▸ What to work on
Could you report every line from the entries that includes the word "OMat"?

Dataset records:
H₂MnP₂O₇ (space group C2/c), As incorporated on the P sublattice (As_{P}), substituted fraction x = 1/8; DFT-PBEsol; ΔE_sub 3.83 eV
CuAu-ordered copper indium disulfide (space group P-4m2), Ti incorporated on the In sublattice (Ti_{In}), substituted fraction x = 1/8; PET-OMat-S (machine-learned potential); ΔE_sub -1.17 eV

Simulation summary

ZnIn2GeO6 (space group R3) by MACE-MPA-0 (machine-learned potential) (remark: without LO-TO splitting) → highest optical phonon frequency at Γ 602 cm^-1
AlB₄As₅ (space group R3m, No. 160) by PET-MAD-S 1.6 (machine-learned potential) (remark: without LO-TO splitting) → highest optical phonon frequency at Γ 673 cm^-1
W3MoN4 (space group Pm) by PET-MAD-S 1.6 (machine-learned potential) (remark: without LO-TO splitting) → highest optical phonon frequency at Γ 719 cm^-1
Na₂UO₄ (sodium monouranate) (space group I4/mmm, No. 139) by r2SCAN meta-GGA (remark: without LO-TO splitting) → highest optical phonon frequency at Γ 738 cm^-1
Sc2RhAu (space group P4/mmm) by MACE-MPA-0 (machine-learned potential) (remark: without LO-TO splitting) → highest optical phonon frequency at Γ 218 cm^-1
ZnGaAlSeTe₃ (space group P1, No. 1), with the lattice vectors of ZnInAlSeTe₃ by HSE12 (remark: without LO-TO splitting) → highest optical phonon frequency at Γ 330 cm^-1
ordered Mg₀.₅Cd₀.₂₅Zn₀.₂₅Te (space group Pmm2, No. 25), shear strain of +1.12% between the [010] and [100] directions by DFT (PBEsol) (remark: without LO-TO splitting) → highest optical phonon frequency at Γ 264 cm^-1
Ti3Mo2Ni (space group P4/mmm) by PET-OMat-S (machine-learned potential) (remark: without LO-TO splitting) → highest optical phonon frequency at Γ 262 cm^-1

▸ Output
CuAu-ordered copper indium disulfide (space group P-4m2), Ti incorporated on the In sublattice (Ti_{In}), substituted fraction x = 1/8; PET-OMat-S (machine-learned potential); ΔE_sub -1.17 eV
Ti3Mo2Ni (space group P4/mmm) by PET-OMat-S (machine-learned potential) (remark: without LO-TO splitting) → highest optical phonon frequency at Γ 262 cm^-1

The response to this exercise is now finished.